#### [EXERCISE DIRECTIONS]
Every record that follows should be output exactly as it is given.

[Records from a data source]
DFT results

We ran GGA-PBE on GaAlNP (#160) (2.5 GPa) and found that its change in volume is -2.354 %.
When Zr2InS3 (#164) (0.5 GPa) is calculated with GGA-PBE, the change in volume is -1.255 %.
When Zr2TiO6 (P-3m1) (at 6 GPa) is calculated with GGA-PBE, the change in volume is -2.399 %.
When InAlSb2 (R3m) (at 4 GPa) is calculated with GGA-PBE, the change in volume is -7.538 %.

A neutral Ga vacancy (site 2 of 3) in Ba2Pt3PdGa4 [C222] (30-atom cell) was studied in r²SCAN, where its average outward displacement of the defect's nearest neighbors equals 0.154 Å and its largest atomic shift in the host crystal equals 0.155 Å.
Within PBEsol, neutral Sn on the S site (site 5 of 9) in ordered Sn0.8Ge0.2S0.9Se0.1 [P1] (40-atom cell) is found to have an average outward displacement of the defect's nearest neighbors of 0.062 Å and a largest atomic shift in the host crystal of 0.249 Å.
A neutral Sc vacancy (8-fold site) in Sc4Rh2CuZn [R-3m] (32-atom cell) was studied in r²SCAN, where its average outward displacement of the defect's nearest neighbors equals -0.414 Å and its largest atomic shift in the host crystal equals 1.141 Å.
Within r²SCAN, a neutral Rh-on-Au antisite (5-fold site) in Ca2RhAu3Ga4 [P-4m2] (30-atom cell) is found to have an average outward displacement of the defect's nearest neighbors of -0.095 Å and a largest atomic shift in the host crystal of 0.152 Å.
A neutral C vacancy in TaC [I4/mmm] (under -1.6% of biaxial strain in the (001) plane, 32-atom cell) was studied in PBEsol, where its average outward displacement of the defect's nearest neighbors equals 0.023 Å and its largest atomic shift in the host crystal equals 0.035 Å.
Neutral Se on the S site (site 1 of 3) in ordered PbS0.75Se0.25 [P2/m] (32-atom cell) was studied in r²SCAN+rVV10, where its average outward displacement of the defect's nearest neighbors equals 0.051 Å and its largest atomic shift in the host crystal equals 0.061 Å.
Within r²SCAN, a neutral O vacancy (1-fold site) in Cu2MoO5 [C2/m] (32-atom cell) is found to have an average outward displacement of the defect's nearest neighbors of -0.034 Å and a largest atomic shift in the host crystal of 1.499 Å.
A neutral Sr vacancy (9-fold site) in Sr5Ge2Sb [Fmmm] (32-atom cell) was studied in r²SCAN, where its average outward displacement of the defect's nearest neighbors equals -0.082 Å and its largest atomic shift in the host crystal equals 0.589 Å.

First-principles data

MgPb<sub>2</sub>SSe<sub>2</sub> [Imm2]
functional: r2SCAN
mean atomic volume: 25.6 A^3/atom

tungsten phosphide (WP<sub>2</sub>) [C2/m], vanadium replacing tungsten, 1 out of 12
functional: r2SCAN
DOS near E<sub>F</sub> (about ±0.4 eV): 0.322 states/eV per atom

Ru-Co-Cu-Al compound Ru<sub>2</sub>Co<sub>2</sub>CuAl<sub>5</sub> [P4/mmm], (110) surface plane, t<sub>film</sub> = 4.2 Å
functional: r2SCAN
DOS near E<sub>F</sub> (about ±0.2 eV): 0.536 states/eV per atom
spin polarisation in the vicinity of the Fermi level: -16.06 %
largest on-site spin moment: 1.562 Bohr magnetons

Mg-Ag-In compound MgAg<sub>2</sub>In [Fm-3m], cadmium replacing silver (CdAg), 1 out of 16
functional: LDA
remark: doubtful
DOS near E<sub>F</sub> (about ±0.4 eV): 0.262 states/eV per atom

BiSbSe<sub>3</sub> [Pmn2<sub>1</sub>]
functional: r2SCAN+D3(BJ)
CBM effective mass: 0.34 mₑ

vanadium silicide (VSi<sub>2</sub>) [I4/mmm], neutral interstitial hydrogen (H<sub>i</sub>), 27-atom supercell, V-rich conditions
functional: OFR2
remark: doubtful: it includes the strain energy of another functional's geometry
formation enthalpy: 0.38 eV

Au-Sn compound Au<sub>8</sub>Sn [I4/mmm]
functional: r2SCAN
cell parameter a: 8.917 Å
cell parameter along the c axis: 4.100 Å

Ag<sub>3</sub>NO<sub>3</sub>Se [R3c]
functional: DD-r2SCANH
theoretical largest gap near E<sub>F</sub>: 2.361 eV
theoretical E<sub>LUMO</sub> − E<sub>HOMO</sub>: 2.361 eV

PtPd2Al [I4/mcm], (101) surface, 6.7 Å film
functional: mBEEF
DOS near E<sub>F</sub> (about ±0.2 eV): 0.621 states/eV per atom

Zr-Pt-Zn compound ZrPtZn<sub>2</sub> [F-43m], (110) surface plane, t<sub>film</sub> = 6.7 Å
functional: r2SCAN
DOS near E<sub>F</sub> (about ±0.2 eV): 0.712 states/eV per atom

Ba-Au-Sn compound Ba<sub>2</sub>Au<sub>2</sub>Sn [Immm], (010) surface plane, t<sub>film</sub> = 6.4 Å
functional: BEEF-vdW
EA: 2.98 eV

aluminum chloride, Pb_Al in a sheet, site fraction 1/8
functional: HISS
EA: 6.54 eV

#### [OUTPUT FOR THIS EXERCISE]
DFT results

We ran GGA-PBE on GaAlNP (#160) (2.5 GPa) and found that its change in volume is -2.354 %.
When Zr2InS3 (#164) (0.5 GPa) is calculated with GGA-PBE, the change in volume is -1.255 %.
When Zr2TiO6 (P-3m1) (at 6 GPa) is calculated with GGA-PBE, the change in volume is -2.399 %.
When InAlSb2 (R3m) (at 4 GPa) is calculated with GGA-PBE, the change in volume is -7.538 %.

A neutral Ga vacancy (site 2 of 3) in Ba2Pt3PdGa4 [C222] (30-atom cell) was studied in r²SCAN, where its average outward displacement of the defect's nearest neighbors equals 0.154 Å and its largest atomic shift in the host crystal equals 0.155 Å.
Within PBEsol, neutral Sn on the S site (site 5 of 9) in ordered Sn0.8Ge0.2S0.9Se0.1 [P1] (40-atom cell) is found to have an average outward displacement of the defect's nearest neighbors of 0.062 Å and a largest atomic shift in the host crystal of 0.249 Å.
A neutral Sc vacancy (8-fold site) in Sc4Rh2CuZn [R-3m] (32-atom cell) was studied in r²SCAN, where its average outward displacement of the defect's nearest neighbors equals -0.414 Å and its largest atomic shift in the host crystal equals 1.141 Å.
Within r²SCAN, a neutral Rh-on-Au antisite (5-fold site) in Ca2RhAu3Ga4 [P-4m2] (30-atom cell) is found to have an average outward displacement of the defect's nearest neighbors of -0.095 Å and a largest atomic shift in the host crystal of 0.152 Å.
A neutral C vacancy in TaC [I4/mmm] (under -1.6% of biaxial strain in the (001) plane, 32-atom cell) was studied in PBEsol, where its average outward displacement of the defect's nearest neighbors equals 0.023 Å and its largest atomic shift in the host crystal equals 0.035 Å.
Neutral Se on the S site (site 1 of 3) in ordered PbS0.75Se0.25 [P2/m] (32-atom cell) was studied in r²SCAN+rVV10, where its average outward displacement of the defect's nearest neighbors equals 0.051 Å and its largest atomic shift in the host crystal equals 0.061 Å.
Within r²SCAN, a neutral O vacancy (1-fold site) in Cu2MoO5 [C2/m] (32-atom cell) is found to have an average outward displacement of the defect's nearest neighbors of -0.034 Å and a largest atomic shift in the host crystal of 1.499 Å.
A neutral Sr vacancy (9-fold site) in Sr5Ge2Sb [Fmmm] (32-atom cell) was studied in r²SCAN, where its average outward displacement of the defect's nearest neighbors equals -0.082 Å and its largest atomic shift in the host crystal equals 0.589 Å.

First-principles data

MgPb<sub>2</sub>SSe<sub>2</sub> [Imm2]
functional: r2SCAN
mean atomic volume: 25.6 A^3/atom

tungsten phosphide (WP<sub>2</sub>) [C2/m], vanadium replacing tungsten, 1 out of 12
functional: r2SCAN
DOS near E<sub>F</sub> (about ±0.4 eV): 0.322 states/eV per atom

Ru-Co-Cu-Al compound Ru<sub>2</sub>Co<sub>2</sub>CuAl<sub>5</sub> [P4/mmm], (110) surface plane, t<sub>film</sub> = 4.2 Å
functional: r2SCAN
DOS near E<sub>F</sub> (about ±0.2 eV): 0.536 states/eV per atom
spin polarisation in the vicinity of the Fermi level: -16.06 %
largest on-site spin moment: 1.562 Bohr magnetons

Mg-Ag-In compound MgAg<sub>2</sub>In [Fm-3m], cadmium replacing silver (CdAg), 1 out of 16
functional: LDA
remark: doubtful
DOS near E<sub>F</sub> (about ±0.4 eV): 0.262 states/eV per atom

BiSbSe<sub>3</sub> [Pmn2<sub>1</sub>]
functional: r2SCAN+D3(BJ)
CBM effective mass: 0.34 mₑ

vanadium silicide (VSi<sub>2</sub>) [I4/mmm], neutral interstitial hydrogen (H<sub>i</sub>), 27-atom supercell, V-rich conditions
functional: OFR2
remark: doubtful: it includes the strain energy of another functional's geometry
formation enthalpy: 0.38 eV

Au-Sn compound Au<sub>8</sub>Sn [I4/mmm]
functional: r2SCAN
cell parameter a: 8.917 Å
cell parameter along the c axis: 4.100 Å

Ag<sub>3</sub>NO<sub>3</sub>Se [R3c]
functional: DD-r2SCANH
theoretical largest gap near E<sub>F</sub>: 2.361 eV
theoretical E<sub>LUMO</sub> − E<sub>HOMO</sub>: 2.361 eV

PtPd2Al [I4/mcm], (101) surface, 6.7 Å film
functional: mBEEF
DOS near E<sub>F</sub> (about ±0.2 eV): 0.621 states/eV per atom

Zr-Pt-Zn compound ZrPtZn<sub>2</sub> [F-43m], (110) surface plane, t<sub>film</sub> = 6.7 Å
functional: r2SCAN
DOS near E<sub>F</sub> (about ±0.2 eV): 0.712 states/eV per atom

Ba-Au-Sn compound Ba<sub>2</sub>Au<sub>2</sub>Sn [Immm], (010) surface plane, t<sub>film</sub> = 6.4 Å
functional: BEEF-vdW
EA: 2.98 eV

aluminum chloride, Pb_Al in a sheet, site fraction 1/8
functional: HISS
EA: 6.54 eV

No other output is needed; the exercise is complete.